■ **What the exercise asks**:
Retype, exactly and only, each line from the one containing "compound & method" to the end of the records below.

*** Source records Section Begins ***

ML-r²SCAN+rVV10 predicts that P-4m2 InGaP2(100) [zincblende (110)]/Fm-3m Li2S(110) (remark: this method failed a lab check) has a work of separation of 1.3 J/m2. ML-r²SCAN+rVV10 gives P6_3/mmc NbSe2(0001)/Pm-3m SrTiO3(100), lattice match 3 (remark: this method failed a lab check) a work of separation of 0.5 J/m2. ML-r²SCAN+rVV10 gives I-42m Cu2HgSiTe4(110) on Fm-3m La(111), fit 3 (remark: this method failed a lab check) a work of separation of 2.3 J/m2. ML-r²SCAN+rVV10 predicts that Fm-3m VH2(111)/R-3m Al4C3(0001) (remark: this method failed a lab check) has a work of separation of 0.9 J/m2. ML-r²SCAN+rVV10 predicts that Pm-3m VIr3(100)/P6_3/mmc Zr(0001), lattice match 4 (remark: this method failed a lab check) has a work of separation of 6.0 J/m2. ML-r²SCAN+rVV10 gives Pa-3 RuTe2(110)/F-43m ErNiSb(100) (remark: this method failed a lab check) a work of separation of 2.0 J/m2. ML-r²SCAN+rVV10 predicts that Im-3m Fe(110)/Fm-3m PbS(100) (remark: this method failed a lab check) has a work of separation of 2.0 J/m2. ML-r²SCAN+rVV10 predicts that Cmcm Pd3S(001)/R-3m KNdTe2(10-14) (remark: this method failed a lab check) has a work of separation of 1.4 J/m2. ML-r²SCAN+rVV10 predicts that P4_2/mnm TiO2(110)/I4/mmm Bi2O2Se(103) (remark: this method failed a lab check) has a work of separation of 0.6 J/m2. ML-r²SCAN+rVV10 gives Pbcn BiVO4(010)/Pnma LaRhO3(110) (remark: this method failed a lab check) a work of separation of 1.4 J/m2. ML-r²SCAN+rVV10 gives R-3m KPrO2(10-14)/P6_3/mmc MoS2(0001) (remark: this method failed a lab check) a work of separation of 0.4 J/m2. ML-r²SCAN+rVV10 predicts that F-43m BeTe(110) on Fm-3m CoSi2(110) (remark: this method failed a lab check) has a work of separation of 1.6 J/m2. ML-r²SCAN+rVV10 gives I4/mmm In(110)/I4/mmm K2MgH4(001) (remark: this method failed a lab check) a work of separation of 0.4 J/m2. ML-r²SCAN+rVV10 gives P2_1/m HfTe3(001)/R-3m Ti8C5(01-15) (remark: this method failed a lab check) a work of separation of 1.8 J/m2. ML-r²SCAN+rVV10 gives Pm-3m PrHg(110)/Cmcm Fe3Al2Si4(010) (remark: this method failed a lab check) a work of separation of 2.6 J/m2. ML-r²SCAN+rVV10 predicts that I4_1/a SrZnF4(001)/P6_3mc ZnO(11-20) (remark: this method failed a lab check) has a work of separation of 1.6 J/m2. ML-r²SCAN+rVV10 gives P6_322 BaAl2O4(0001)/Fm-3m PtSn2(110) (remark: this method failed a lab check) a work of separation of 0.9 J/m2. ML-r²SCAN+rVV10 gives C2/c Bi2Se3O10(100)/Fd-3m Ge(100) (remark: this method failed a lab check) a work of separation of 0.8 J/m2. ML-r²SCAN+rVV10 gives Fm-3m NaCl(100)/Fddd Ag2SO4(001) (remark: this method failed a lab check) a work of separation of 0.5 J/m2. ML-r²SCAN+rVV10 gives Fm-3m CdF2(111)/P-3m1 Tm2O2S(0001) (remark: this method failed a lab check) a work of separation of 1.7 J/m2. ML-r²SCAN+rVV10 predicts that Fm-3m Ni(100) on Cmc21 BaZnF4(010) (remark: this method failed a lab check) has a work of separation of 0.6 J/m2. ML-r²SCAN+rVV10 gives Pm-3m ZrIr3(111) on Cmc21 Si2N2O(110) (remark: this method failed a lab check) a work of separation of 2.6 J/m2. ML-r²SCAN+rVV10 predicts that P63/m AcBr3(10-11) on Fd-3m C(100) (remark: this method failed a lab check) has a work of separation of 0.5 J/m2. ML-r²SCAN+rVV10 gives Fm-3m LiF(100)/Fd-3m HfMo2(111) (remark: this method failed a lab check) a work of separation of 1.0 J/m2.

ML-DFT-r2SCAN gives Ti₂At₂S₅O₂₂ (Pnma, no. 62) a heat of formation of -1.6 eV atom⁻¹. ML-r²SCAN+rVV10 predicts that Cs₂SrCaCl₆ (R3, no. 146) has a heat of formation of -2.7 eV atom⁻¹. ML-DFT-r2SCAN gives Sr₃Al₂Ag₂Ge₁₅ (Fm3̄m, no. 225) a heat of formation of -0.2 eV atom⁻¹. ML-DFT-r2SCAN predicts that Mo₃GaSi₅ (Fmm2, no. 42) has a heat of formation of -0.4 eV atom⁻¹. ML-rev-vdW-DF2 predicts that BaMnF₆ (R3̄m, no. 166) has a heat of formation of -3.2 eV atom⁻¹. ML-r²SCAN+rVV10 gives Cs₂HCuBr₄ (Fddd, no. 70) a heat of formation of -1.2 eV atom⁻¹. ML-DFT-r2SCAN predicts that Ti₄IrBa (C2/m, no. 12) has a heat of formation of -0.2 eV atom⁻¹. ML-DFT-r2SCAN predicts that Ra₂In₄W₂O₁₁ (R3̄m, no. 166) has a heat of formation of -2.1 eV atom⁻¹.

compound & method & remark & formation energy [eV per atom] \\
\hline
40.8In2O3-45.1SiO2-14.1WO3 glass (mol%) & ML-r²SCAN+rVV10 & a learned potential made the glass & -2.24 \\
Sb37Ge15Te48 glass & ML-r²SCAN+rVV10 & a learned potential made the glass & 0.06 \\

*** Source records Section Ends ***

■ **Solution for this exercise**:
compound & method & remark & formation energy [eV per atom] \\
\hline
40.8In2O3-45.1SiO2-14.1WO3 glass (mol%) & ML-r²SCAN+rVV10 & a learned potential made the glass & -2.24 \\
Sb37Ge15Te48 glass & ML-r²SCAN+rVV10 & a learned potential made the glass & 0.06 \\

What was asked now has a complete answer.